Task statement ▸
From the data that follows, print exactly the lines starting at the one containing "1. Fe₂SrAs₂(103) (I4/mmm, no." and ending at the one containing "4. tetragonal rutile"; include both of them and nothing more.

Exercise input ▸
----

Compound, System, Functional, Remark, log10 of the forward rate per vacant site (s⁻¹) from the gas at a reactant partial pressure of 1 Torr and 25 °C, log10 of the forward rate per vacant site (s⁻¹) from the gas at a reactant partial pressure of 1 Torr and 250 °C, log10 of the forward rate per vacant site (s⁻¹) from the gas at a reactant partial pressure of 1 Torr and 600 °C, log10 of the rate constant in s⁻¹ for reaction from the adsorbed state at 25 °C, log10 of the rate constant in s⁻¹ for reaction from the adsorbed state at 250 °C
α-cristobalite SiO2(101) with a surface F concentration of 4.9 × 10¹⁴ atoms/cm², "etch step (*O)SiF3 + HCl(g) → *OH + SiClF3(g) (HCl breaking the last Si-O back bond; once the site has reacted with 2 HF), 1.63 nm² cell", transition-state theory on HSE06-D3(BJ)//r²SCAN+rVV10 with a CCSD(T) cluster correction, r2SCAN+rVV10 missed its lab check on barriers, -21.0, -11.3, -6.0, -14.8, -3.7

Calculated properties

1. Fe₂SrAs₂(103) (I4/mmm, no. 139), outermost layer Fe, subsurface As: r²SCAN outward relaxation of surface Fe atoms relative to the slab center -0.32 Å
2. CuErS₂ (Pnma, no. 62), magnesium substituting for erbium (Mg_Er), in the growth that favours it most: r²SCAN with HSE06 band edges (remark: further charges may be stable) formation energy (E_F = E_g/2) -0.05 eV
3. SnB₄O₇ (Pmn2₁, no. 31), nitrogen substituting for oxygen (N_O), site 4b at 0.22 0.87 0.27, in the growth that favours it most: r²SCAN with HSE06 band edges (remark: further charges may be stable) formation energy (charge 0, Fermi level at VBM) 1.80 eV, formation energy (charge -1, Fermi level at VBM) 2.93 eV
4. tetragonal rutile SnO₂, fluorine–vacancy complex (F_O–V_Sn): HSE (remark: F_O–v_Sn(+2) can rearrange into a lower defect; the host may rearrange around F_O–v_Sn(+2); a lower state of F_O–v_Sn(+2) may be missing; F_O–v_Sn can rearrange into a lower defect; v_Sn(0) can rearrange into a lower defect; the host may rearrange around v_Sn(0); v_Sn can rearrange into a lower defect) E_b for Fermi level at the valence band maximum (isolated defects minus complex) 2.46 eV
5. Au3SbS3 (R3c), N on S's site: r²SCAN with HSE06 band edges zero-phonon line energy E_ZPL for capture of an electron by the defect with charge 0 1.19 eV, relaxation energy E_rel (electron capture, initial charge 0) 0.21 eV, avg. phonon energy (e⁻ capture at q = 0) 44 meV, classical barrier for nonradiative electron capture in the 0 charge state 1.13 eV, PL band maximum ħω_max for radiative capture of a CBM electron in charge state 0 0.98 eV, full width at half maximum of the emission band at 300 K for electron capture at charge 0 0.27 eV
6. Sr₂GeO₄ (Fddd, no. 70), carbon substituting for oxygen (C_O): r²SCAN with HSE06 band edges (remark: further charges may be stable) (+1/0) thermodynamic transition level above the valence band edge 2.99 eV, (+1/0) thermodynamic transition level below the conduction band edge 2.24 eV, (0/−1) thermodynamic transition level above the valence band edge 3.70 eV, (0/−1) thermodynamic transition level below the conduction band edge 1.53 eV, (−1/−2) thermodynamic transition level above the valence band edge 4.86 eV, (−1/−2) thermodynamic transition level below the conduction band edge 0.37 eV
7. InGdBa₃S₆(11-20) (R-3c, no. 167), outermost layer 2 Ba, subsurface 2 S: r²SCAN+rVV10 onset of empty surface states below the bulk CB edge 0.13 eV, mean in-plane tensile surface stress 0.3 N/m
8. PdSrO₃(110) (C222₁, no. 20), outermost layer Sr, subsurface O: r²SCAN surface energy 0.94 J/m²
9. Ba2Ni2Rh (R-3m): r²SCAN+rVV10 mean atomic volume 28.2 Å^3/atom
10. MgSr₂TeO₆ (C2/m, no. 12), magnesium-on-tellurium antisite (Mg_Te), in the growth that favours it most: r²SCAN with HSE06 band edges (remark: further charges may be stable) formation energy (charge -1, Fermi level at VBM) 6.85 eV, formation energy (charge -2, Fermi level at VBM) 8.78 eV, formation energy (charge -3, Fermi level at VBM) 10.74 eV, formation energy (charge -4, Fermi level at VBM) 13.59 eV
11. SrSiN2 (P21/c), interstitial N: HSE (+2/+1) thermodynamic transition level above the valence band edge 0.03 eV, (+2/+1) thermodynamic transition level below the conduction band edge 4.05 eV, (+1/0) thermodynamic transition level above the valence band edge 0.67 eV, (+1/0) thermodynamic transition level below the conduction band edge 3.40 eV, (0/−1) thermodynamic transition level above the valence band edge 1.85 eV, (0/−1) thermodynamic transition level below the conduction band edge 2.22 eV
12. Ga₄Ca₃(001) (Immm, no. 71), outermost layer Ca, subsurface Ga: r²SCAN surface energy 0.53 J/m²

----

Response ▸
1. Fe₂SrAs₂(103) (I4/mmm, no. 139), outermost layer Fe, subsurface As: r²SCAN outward relaxation of surface Fe atoms relative to the slab center -0.32 Å
2. CuErS₂ (Pnma, no. 62), magnesium substituting for erbium (Mg_Er), in the growth that favours it most: r²SCAN with HSE06 band edges (remark: further charges may be stable) formation energy (E_F = E_g/2) -0.05 eV
3. SnB₄O₇ (Pmn2₁, no. 31), nitrogen substituting for oxygen (N_O), site 4b at 0.22 0.87 0.27, in the growth that favours it most: r²SCAN with HSE06 band edges (remark: further charges may be stable) formation energy (charge 0, Fermi level at VBM) 1.80 eV, formation energy (charge -1, Fermi level at VBM) 2.93 eV
4. tetragonal rutile SnO₂, fluorine–vacancy complex (F_O–V_Sn): HSE (remark: F_O–v_Sn(+2) can rearrange into a lower defect; the host may rearrange around F_O–v_Sn(+2); a lower state of F_O–v_Sn(+2) may be missing; F_O–v_Sn can rearrange into a lower defect; v_Sn(0) can rearrange into a lower defect; the host may rearrange around v_Sn(0); v_Sn can rearrange into a lower defect) E_b for Fermi level at the valence band maximum (isolated defects minus complex) 2.46 eV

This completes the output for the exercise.